→ **Work instructions**
Set the entries down once more, exactly as they are worded.

→ **Data for review**
Q: What does r2SCAN+SOC give for InHg in #166 (-1.2% isotropic strain within the (0001) plane)?
A: The N(E) within ~0.2 eV of E<sub>F</sub> is 0.401 states/eV per atom, the average v<sub>F</sub> is 12.88 10⁵ m/s and the average in-plane normal stress (+ tensile, − compressive) is -0.566 GPa.

Q: What does PBEsol give for TiMnSrSe<sub>4</sub> in #74 (+3% isotropic strain within the (001) plane)?
A: The N(E) within ~0.4 eV of E<sub>F</sub> is 0.290 states/eV per atom, the spin polarization near E<sub>F</sub> is 56.09 %, the highest spin moment of any atom is 4.096 μB, the strain energy is 9.580 meV per atom and the average in-plane normal stress (+ tensile, − compressive) is 2.012 GPa.

Task: estimate the PBE result for VTiO<sub>4</sub> in #15.
Answer: formation energy from the elements -2.66 eV atom⁻¹

Q: What does PBEsol give for a two-dimensional structure of MoW<sub>2</sub>S<sub>4</sub>Se<sub>2</sub> (biaxial in-plane strain ε = +3%) (remark: doubtful)?
A: The electron affinity (EA) is 4.57 eV.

→ **Response to this exercise**
Q: What does r2SCAN+SOC give for InHg in #166 (-1.2% isotropic strain within the (0001) plane)?
A: The N(E) within ~0.2 eV of E<sub>F</sub> is 0.401 states/eV per atom, the average v<sub>F</sub> is 12.88 10⁵ m/s and the average in-plane normal stress (+ tensile, − compressive) is -0.566 GPa.

Q: What does PBEsol give for TiMnSrSe<sub>4</sub> in #74 (+3% isotropic strain within the (001) plane)?
A: The N(E) within ~0.4 eV of E<sub>F</sub> is 0.290 states/eV per atom, the spin polarization near E<sub>F</sub> is 56.09 %, the highest spin moment of any atom is 4.096 μB, the strain energy is 9.580 meV per atom and the average in-plane normal stress (+ tensile, − compressive) is 2.012 GPa.

Task: estimate the PBE result for VTiO<sub>4</sub> in #15.
Answer: formation energy from the elements -2.66 eV atom⁻¹

Q: What does PBEsol give for a two-dimensional structure of MoW<sub>2</sub>S<sub>4</sub>Se<sub>2</sub> (biaxial in-plane strain ε = +3%) (remark: doubtful)?
A: The electron affinity (EA) is 4.57 eV.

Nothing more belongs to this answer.